TASK STATEMENT →
Look for the line that has "Approximate values: calculated" in the material below; please repeat it and every line after it, exactly, up to and including the line that has "If you need", and nothing else.

-=-=-

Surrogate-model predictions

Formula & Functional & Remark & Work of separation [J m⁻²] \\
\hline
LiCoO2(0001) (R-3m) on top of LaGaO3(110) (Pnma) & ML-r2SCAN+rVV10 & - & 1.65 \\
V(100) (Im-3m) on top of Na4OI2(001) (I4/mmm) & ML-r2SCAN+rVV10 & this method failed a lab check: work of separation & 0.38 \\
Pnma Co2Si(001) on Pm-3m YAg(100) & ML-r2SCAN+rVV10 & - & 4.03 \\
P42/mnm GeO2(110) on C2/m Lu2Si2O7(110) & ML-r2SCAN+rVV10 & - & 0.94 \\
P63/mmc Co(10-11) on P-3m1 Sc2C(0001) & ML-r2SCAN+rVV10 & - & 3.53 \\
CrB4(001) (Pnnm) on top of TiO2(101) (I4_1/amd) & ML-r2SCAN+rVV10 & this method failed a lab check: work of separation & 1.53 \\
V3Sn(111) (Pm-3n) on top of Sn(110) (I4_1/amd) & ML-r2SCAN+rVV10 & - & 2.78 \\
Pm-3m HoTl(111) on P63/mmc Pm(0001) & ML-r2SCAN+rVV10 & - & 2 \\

-=-=-

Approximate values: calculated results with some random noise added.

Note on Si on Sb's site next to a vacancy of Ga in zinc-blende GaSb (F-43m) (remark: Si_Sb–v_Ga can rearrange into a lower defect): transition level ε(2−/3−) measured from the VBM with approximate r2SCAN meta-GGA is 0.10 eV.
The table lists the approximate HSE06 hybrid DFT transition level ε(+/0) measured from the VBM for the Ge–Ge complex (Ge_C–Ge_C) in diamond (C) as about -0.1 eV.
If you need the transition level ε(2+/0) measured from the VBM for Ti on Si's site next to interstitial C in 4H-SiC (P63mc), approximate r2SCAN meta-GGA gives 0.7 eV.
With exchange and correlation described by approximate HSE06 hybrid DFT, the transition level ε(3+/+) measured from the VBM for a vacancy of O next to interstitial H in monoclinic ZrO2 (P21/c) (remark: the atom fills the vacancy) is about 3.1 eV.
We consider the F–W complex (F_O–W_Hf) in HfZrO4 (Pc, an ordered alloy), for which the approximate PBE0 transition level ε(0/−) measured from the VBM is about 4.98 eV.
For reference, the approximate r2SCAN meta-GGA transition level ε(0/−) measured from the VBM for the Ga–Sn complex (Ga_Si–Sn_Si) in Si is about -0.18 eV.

-=-=-

RESPONSE TO THIS TASK →
Approximate values: calculated results with some random noise added.

Note on Si on Sb's site next to a vacancy of Ga in zinc-blende GaSb (F-43m) (remark: Si_Sb–v_Ga can rearrange into a lower defect): transition level ε(2−/3−) measured from the VBM with approximate r2SCAN meta-GGA is 0.10 eV.
The table lists the approximate HSE06 hybrid DFT transition level ε(+/0) measured from the VBM for the Ge–Ge complex (Ge_C–Ge_C) in diamond (C) as about -0.1 eV.
If you need the transition level ε(2+/0) measured from the VBM for Ti on Si's site next to interstitial C in 4H-SiC (P63mc), approximate r2SCAN meta-GGA gives 0.7 eV.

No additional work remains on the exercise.